» ACTIVITY: Counting only lines that contain the string "estimated", how many are there in the data? Say the number alone.

(Saved entries)
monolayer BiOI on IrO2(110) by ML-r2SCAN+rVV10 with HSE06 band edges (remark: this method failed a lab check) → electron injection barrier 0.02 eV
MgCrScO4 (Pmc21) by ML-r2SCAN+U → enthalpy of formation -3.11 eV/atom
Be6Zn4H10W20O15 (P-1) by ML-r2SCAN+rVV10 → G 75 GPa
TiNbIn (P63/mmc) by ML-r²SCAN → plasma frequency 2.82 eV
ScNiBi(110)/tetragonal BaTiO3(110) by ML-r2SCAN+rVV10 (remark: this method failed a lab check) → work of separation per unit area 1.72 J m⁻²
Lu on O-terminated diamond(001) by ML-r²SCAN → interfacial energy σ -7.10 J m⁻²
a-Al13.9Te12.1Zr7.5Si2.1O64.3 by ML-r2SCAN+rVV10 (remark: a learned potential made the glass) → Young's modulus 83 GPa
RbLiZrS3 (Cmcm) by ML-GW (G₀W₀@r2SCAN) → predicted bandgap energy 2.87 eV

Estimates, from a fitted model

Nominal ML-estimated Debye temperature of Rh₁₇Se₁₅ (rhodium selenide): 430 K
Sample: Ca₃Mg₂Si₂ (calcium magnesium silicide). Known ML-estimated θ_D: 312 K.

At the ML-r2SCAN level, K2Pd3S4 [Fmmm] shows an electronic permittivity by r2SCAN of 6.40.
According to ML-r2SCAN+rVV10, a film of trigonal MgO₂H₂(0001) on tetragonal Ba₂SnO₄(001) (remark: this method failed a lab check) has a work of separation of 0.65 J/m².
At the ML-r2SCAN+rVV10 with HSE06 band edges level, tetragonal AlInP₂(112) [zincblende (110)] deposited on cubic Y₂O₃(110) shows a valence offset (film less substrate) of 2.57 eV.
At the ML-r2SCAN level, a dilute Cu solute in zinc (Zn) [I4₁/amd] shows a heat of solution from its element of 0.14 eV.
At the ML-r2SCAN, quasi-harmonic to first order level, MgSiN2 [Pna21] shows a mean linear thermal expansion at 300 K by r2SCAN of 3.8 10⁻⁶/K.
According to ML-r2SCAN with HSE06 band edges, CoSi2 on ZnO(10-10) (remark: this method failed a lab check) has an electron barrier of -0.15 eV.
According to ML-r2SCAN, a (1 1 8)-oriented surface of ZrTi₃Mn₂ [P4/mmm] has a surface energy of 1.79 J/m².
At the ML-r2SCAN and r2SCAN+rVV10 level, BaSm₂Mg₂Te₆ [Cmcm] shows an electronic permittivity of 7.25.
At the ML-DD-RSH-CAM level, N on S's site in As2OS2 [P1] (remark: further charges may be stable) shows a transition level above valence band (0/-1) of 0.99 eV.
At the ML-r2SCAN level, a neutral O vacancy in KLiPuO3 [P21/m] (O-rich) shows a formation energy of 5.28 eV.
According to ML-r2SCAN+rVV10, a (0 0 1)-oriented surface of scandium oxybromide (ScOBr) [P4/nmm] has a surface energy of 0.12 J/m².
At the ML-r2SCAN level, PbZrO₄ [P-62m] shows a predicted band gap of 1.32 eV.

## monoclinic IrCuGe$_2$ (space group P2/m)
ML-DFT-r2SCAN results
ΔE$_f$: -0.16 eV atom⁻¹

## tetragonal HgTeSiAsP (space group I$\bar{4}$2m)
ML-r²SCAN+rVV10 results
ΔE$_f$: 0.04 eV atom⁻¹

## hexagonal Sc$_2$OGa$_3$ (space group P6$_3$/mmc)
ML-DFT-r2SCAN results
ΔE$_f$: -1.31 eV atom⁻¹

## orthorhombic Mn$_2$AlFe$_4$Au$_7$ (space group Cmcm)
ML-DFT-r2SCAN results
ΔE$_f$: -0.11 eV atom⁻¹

» SOLUTION TO THIS TASK: 2